Activity:
"potential" is the word to look for; copy each line of the listing where it occurs.

Study material:
------------------------------------------------------------------------

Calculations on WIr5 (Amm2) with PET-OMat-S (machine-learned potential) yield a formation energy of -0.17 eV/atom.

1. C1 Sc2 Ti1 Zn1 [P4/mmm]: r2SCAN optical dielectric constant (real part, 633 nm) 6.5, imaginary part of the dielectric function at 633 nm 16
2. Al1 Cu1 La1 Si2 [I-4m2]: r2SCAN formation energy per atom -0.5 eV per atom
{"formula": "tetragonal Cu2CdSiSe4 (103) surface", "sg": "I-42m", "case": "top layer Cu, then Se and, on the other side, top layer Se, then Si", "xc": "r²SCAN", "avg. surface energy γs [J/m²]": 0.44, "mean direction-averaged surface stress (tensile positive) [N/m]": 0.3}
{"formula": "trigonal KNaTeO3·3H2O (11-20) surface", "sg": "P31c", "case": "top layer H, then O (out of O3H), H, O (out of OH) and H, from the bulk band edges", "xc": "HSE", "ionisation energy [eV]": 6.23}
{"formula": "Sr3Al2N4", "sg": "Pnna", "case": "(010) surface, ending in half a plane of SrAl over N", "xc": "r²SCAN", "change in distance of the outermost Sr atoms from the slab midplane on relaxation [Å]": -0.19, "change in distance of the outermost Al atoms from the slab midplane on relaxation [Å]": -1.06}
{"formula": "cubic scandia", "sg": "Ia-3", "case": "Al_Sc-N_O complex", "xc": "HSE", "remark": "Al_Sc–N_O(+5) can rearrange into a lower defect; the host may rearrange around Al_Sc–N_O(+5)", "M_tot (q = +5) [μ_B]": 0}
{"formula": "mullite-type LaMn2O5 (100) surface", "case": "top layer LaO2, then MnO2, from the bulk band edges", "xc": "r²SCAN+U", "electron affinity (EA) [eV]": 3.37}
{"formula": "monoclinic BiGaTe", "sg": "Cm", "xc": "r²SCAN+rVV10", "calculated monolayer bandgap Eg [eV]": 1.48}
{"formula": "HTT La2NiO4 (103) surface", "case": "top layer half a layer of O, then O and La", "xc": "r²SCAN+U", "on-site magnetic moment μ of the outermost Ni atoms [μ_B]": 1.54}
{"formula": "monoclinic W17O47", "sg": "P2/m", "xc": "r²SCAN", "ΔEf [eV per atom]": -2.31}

------------------------------------------------------------------------

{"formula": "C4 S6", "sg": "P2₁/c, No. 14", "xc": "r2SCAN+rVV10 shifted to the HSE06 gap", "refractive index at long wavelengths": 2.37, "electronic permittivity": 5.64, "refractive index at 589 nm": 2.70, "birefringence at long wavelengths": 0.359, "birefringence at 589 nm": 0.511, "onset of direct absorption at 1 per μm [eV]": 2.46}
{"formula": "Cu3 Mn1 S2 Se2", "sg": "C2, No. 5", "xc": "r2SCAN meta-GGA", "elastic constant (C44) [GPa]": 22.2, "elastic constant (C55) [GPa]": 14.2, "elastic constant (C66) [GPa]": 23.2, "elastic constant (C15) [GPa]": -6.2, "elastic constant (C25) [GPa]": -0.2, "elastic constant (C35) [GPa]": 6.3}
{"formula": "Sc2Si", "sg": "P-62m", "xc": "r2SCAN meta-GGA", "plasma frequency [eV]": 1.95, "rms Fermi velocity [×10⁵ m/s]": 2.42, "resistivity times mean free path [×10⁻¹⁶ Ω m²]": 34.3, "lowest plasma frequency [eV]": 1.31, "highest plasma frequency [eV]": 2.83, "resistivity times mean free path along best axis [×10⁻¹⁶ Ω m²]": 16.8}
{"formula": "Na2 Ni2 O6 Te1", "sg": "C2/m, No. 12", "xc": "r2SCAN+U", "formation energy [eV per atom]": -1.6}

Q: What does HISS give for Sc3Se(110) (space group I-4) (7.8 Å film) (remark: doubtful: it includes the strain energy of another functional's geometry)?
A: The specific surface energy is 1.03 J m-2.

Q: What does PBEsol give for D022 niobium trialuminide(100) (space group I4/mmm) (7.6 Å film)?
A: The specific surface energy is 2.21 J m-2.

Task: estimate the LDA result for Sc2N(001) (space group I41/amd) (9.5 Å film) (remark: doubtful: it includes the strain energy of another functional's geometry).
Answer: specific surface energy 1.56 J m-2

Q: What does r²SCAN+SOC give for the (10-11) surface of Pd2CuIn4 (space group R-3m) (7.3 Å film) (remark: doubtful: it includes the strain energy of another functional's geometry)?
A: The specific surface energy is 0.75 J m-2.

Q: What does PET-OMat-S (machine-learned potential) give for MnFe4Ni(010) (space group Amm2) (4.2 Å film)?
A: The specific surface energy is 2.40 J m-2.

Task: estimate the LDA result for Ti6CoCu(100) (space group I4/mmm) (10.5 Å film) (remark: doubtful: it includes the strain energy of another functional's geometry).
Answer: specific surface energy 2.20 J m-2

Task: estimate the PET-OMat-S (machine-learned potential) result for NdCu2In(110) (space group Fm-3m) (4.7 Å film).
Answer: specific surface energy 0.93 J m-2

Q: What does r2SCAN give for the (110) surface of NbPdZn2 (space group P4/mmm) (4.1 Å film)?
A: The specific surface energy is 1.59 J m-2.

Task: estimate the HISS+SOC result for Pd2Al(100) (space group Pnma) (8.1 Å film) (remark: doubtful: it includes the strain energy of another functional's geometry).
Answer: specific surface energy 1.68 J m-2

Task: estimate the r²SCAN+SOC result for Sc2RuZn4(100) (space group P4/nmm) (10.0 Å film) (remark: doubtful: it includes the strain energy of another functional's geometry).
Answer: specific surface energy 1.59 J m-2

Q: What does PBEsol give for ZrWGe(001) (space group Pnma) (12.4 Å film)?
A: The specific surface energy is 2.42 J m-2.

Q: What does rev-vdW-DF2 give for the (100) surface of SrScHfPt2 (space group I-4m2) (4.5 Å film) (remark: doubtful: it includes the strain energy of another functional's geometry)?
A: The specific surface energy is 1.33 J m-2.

------------------------------------------------------------------------

Task result:
Calculations on WIr5 (Amm2) with PET-OMat-S (machine-learned potential) yield a formation energy of -0.17 eV/atom.
Q: What does PET-OMat-S (machine-learned potential) give for MnFe4Ni(010) (space group Amm2) (4.2 Å film)?
Task: estimate the PET-OMat-S (machine-learned potential) result for NdCu2In(110) (space group Fm-3m) (4.7 Å film).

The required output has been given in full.